● Goal of the exercise
In the data below, find the line containing "Si(001)-(2×1) with all", then set down that line and every later line up to and including the line containing "With r2SCAN, we", exactly.

● Data records
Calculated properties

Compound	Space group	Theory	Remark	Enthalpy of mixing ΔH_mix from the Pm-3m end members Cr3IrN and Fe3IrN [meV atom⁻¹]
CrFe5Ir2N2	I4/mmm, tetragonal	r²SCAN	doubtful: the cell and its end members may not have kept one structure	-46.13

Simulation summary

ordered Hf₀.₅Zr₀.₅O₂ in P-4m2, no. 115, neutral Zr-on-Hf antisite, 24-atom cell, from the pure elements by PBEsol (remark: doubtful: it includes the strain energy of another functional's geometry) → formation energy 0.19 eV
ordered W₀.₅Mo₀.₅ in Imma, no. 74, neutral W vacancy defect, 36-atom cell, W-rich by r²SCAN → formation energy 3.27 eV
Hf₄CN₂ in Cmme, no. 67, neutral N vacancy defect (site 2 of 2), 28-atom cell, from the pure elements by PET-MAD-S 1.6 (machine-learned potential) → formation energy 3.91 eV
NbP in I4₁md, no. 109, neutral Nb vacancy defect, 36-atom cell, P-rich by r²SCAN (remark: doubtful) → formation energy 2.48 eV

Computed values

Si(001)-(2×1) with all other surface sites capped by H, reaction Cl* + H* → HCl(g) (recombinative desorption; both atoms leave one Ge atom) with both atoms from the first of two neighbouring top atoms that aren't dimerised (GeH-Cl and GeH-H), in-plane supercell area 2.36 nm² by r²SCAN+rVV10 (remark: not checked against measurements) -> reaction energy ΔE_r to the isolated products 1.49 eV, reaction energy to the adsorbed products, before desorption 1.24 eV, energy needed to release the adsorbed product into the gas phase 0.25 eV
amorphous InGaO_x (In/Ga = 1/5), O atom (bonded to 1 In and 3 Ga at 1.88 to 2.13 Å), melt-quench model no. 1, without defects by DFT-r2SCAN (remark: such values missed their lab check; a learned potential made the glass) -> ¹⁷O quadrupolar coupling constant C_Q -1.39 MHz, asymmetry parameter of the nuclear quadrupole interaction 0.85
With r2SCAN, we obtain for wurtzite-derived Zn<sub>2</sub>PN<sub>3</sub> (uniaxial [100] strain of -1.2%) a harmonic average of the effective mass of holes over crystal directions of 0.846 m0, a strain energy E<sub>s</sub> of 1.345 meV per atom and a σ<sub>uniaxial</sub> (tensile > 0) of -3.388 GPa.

==

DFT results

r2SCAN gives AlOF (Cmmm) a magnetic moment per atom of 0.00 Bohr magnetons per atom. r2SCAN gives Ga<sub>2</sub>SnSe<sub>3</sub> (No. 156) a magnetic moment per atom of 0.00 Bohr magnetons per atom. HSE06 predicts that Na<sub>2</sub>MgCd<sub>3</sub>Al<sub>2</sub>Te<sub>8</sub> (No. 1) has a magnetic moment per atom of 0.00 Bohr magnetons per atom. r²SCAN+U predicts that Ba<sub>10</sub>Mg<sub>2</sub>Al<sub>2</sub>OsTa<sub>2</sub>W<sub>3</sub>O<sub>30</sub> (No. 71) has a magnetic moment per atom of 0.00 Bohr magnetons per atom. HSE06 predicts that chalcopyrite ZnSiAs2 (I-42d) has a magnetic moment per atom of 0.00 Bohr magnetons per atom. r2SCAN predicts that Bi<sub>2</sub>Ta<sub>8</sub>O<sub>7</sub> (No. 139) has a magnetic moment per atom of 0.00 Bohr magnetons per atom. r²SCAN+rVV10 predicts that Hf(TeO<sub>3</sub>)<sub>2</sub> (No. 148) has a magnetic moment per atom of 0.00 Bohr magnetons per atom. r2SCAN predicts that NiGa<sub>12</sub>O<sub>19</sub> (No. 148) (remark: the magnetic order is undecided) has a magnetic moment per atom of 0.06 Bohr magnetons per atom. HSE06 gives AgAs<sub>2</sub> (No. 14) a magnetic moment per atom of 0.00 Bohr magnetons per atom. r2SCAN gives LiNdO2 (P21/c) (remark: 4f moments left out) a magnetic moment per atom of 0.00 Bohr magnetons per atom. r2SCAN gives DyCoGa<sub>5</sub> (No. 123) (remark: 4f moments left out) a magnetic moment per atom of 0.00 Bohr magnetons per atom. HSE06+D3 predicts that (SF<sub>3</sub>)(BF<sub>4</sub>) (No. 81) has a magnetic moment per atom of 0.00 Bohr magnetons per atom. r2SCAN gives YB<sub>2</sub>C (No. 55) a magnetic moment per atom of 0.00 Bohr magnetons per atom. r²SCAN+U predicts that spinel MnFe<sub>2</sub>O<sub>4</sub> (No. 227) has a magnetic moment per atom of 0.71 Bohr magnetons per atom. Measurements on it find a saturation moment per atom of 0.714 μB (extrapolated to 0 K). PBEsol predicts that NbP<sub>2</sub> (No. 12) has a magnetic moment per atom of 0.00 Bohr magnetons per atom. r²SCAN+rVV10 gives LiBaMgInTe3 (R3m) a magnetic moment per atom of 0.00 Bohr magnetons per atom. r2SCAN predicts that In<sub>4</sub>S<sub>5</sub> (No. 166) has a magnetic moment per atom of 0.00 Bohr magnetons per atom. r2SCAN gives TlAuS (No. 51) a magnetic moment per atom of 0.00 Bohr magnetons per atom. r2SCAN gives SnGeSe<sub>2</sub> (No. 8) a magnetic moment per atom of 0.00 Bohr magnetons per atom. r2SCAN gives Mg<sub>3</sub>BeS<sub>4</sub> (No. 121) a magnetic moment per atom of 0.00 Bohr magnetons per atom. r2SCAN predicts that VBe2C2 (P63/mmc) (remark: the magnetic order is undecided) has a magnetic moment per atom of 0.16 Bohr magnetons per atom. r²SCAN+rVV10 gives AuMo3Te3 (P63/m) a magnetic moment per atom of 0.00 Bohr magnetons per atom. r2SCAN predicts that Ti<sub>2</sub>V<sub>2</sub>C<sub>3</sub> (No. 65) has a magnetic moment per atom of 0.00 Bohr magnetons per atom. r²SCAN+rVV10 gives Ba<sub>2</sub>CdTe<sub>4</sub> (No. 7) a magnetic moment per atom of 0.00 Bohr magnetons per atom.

● Task response
Si(001)-(2×1) with all other surface sites capped by H, reaction Cl* + H* → HCl(g) (recombinative desorption; both atoms leave one Ge atom) with both atoms from the first of two neighbouring top atoms that aren't dimerised (GeH-Cl and GeH-H), in-plane supercell area 2.36 nm² by r²SCAN+rVV10 (remark: not checked against measurements) -> reaction energy ΔE_r to the isolated products 1.49 eV, reaction energy to the adsorbed products, before desorption 1.24 eV, energy needed to release the adsorbed product into the gas phase 0.25 eV
amorphous InGaO_x (In/Ga = 1/5), O atom (bonded to 1 In and 3 Ga at 1.88 to 2.13 Å), melt-quench model no. 1, without defects by DFT-r2SCAN (remark: such values missed their lab check; a learned potential made the glass) -> ¹⁷O quadrupolar coupling constant C_Q -1.39 MHz, asymmetry parameter of the nuclear quadrupole interaction 0.85
With r2SCAN, we obtain for wurtzite-derived Zn<sub>2</sub>PN<sub>3</sub> (uniaxial [100] strain of -1.2%) a harmonic average of the effective mass of holes over crystal directions of 0.846 m0, a strain energy E<sub>s</sub> of 1.345 meV per atom and a σ<sub>uniaxial</sub> (tensile > 0) of -3.388 GPa.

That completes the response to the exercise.